**Work to be completed**
Filter the records below, keeping only lines with the string "calculated".

**Provided information**
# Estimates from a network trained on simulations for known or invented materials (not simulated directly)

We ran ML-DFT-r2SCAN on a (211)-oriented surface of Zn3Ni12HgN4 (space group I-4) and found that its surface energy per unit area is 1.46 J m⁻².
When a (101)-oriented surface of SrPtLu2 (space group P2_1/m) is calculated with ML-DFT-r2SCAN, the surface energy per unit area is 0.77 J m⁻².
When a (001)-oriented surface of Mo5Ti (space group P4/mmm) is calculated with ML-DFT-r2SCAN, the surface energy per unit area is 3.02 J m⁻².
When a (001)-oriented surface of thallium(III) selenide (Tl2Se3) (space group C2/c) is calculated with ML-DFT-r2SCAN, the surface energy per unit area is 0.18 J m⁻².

**Exercise solution**
When a (101)-oriented surface of SrPtLu2 (space group P2_1/m) is calculated with ML-DFT-r2SCAN, the surface energy per unit area is 0.77 J m⁻².
When a (001)-oriented surface of Mo5Ti (space group P4/mmm) is calculated with ML-DFT-r2SCAN, the surface energy per unit area is 3.02 J m⁻².
When a (001)-oriented surface of thallium(III) selenide (Tl2Se3) (space group C2/c) is calculated with ML-DFT-r2SCAN, the surface energy per unit area is 0.18 J m⁻².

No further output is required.